__ACTIVITY__.
Please show all lines of the records that include "along".

__ENTRIES SHOWN__.

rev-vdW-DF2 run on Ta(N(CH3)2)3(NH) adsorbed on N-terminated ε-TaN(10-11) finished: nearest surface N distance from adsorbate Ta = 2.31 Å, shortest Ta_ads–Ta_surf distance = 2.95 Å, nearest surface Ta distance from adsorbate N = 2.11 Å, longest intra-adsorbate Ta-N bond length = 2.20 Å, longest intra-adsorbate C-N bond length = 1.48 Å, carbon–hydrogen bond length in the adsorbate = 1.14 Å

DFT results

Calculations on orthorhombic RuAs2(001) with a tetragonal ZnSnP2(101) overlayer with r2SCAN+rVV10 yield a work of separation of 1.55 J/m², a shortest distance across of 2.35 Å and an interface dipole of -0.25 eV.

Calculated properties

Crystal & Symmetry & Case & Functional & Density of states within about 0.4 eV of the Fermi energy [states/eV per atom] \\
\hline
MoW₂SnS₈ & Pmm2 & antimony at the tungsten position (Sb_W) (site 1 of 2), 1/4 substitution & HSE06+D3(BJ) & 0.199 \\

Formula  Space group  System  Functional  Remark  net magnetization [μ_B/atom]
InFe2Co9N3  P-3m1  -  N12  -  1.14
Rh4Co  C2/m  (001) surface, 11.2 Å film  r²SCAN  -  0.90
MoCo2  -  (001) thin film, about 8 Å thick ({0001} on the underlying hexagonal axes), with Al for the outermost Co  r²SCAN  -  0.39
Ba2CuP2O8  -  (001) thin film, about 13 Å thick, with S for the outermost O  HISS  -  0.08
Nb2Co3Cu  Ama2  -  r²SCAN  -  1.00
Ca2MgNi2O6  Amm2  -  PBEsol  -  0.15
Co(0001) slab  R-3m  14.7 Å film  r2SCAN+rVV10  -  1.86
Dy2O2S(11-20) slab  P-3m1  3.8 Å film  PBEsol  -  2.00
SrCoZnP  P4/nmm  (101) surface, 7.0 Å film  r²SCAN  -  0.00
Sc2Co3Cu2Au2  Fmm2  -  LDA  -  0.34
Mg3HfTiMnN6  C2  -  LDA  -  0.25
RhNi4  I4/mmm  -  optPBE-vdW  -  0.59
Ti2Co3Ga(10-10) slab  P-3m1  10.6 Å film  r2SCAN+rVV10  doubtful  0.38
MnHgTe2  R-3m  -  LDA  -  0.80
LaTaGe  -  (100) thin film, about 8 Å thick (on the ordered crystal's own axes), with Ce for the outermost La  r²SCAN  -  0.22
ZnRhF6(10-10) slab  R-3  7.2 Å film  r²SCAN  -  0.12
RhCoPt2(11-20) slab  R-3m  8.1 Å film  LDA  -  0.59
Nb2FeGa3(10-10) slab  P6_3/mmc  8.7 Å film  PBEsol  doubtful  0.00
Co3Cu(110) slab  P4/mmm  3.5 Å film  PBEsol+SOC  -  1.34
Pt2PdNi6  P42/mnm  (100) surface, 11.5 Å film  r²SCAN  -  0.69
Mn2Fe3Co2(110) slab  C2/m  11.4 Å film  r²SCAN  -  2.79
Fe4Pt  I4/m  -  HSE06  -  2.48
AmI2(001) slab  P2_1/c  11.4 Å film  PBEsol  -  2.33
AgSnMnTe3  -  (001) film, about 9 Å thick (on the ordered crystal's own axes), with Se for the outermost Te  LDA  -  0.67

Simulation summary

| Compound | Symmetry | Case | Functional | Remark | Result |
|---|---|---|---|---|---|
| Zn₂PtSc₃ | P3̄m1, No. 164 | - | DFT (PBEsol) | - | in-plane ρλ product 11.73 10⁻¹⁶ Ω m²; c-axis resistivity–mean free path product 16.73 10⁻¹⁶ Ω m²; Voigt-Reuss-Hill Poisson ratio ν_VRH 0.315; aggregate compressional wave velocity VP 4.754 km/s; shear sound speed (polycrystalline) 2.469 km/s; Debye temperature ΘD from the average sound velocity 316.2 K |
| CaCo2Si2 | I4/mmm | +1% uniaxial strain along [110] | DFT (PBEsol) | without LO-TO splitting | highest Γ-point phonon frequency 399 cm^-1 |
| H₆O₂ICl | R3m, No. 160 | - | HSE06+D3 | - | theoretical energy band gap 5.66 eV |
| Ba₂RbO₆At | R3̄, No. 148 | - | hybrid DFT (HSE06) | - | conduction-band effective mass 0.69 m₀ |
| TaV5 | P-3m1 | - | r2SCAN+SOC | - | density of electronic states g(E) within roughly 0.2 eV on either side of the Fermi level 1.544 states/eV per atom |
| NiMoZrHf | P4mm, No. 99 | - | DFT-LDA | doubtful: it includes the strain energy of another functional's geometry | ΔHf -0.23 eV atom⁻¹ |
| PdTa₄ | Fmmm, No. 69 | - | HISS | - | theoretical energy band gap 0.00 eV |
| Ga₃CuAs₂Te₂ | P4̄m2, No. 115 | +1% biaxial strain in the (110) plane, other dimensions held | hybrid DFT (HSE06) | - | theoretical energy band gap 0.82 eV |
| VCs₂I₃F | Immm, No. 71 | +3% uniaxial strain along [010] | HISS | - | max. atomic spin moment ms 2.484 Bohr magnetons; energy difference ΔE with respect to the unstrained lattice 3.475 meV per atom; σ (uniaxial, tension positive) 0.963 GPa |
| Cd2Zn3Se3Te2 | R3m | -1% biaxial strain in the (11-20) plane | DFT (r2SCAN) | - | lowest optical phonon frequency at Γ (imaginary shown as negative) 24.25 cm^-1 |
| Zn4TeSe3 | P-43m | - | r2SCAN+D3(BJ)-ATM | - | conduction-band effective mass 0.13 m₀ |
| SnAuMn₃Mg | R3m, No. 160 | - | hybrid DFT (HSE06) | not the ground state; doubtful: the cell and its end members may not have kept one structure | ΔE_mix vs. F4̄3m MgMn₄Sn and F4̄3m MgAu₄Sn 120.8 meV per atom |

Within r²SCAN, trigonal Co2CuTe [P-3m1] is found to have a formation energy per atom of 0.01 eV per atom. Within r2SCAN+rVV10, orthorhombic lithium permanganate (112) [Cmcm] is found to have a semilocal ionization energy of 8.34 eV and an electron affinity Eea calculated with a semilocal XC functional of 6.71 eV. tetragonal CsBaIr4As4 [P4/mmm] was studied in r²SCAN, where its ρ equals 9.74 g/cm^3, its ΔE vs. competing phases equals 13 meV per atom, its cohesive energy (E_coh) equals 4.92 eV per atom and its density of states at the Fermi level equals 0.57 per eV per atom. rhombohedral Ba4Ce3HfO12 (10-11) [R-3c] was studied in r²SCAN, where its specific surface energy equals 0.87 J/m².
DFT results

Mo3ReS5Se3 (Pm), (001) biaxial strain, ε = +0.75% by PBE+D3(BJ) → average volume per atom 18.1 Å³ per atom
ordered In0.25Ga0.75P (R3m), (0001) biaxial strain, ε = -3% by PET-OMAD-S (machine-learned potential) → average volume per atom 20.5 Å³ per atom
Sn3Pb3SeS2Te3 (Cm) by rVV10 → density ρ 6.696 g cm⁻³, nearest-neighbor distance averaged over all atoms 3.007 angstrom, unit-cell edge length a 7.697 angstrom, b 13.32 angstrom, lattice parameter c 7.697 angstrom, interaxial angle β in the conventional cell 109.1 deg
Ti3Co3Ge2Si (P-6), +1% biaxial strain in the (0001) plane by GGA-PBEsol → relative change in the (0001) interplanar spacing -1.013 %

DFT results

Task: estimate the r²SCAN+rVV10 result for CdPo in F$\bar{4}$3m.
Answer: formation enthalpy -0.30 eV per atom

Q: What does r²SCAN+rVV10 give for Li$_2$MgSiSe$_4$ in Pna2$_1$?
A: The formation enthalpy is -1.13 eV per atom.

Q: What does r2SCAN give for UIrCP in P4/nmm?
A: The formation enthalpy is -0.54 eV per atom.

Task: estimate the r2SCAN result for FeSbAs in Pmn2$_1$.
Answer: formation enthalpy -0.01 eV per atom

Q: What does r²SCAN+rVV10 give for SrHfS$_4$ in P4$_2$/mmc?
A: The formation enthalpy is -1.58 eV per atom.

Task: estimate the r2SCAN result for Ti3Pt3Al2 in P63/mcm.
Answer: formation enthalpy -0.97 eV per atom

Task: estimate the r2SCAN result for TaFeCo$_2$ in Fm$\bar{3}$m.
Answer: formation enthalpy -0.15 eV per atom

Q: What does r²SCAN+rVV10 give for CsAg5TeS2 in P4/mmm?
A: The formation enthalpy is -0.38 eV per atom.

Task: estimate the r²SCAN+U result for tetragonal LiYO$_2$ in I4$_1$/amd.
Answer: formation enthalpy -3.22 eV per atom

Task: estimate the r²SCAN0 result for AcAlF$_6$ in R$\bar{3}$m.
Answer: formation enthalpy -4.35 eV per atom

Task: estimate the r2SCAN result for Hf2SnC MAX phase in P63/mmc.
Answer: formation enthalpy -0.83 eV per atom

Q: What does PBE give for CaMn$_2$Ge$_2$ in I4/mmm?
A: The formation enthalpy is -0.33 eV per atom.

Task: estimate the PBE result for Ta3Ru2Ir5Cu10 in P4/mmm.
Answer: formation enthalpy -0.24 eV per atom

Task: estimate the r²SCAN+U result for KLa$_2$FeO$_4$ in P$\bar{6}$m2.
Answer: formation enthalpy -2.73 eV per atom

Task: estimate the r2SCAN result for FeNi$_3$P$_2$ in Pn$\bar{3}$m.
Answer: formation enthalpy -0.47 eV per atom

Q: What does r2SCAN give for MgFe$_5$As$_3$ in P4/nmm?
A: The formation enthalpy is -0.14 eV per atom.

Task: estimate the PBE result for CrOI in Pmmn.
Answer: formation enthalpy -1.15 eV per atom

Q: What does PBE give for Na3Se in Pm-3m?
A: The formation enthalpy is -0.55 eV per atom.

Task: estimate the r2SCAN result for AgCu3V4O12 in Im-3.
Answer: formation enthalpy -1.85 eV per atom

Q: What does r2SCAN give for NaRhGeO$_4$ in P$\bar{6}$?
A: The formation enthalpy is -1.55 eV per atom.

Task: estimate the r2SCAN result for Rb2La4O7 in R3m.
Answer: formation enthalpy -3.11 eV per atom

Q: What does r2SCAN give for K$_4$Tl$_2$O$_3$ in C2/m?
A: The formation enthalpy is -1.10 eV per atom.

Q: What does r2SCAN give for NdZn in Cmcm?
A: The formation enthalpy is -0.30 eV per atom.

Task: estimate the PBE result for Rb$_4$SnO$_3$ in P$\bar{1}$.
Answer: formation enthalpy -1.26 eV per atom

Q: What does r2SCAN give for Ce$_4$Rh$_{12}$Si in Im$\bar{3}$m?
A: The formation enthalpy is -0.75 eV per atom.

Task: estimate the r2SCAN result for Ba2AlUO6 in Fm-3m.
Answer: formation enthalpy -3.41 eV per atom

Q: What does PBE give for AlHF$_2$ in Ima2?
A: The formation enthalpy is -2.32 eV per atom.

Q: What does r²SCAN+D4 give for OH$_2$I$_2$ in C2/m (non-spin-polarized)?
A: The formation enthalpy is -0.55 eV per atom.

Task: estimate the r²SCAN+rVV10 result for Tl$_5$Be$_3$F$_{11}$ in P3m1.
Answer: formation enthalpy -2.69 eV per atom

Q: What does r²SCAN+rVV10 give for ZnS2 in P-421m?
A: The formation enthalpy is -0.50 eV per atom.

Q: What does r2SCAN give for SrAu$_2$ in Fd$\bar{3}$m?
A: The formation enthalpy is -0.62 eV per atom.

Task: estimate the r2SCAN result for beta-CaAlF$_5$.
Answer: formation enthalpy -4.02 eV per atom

__SOLUTION__.
| CaCo2Si2 | I4/mmm | +1% uniaxial strain along [110] | DFT (PBEsol) | without LO-TO splitting | highest Γ-point phonon frequency 399 cm^-1 |
| VCs₂I₃F | Immm, No. 71 | +3% uniaxial strain along [010] | HISS | - | max. atomic spin moment ms 2.484 Bohr magnetons; energy difference ΔE with respect to the unstrained lattice 3.475 meV per atom; σ (uniaxial, tension positive) 0.963 GPa |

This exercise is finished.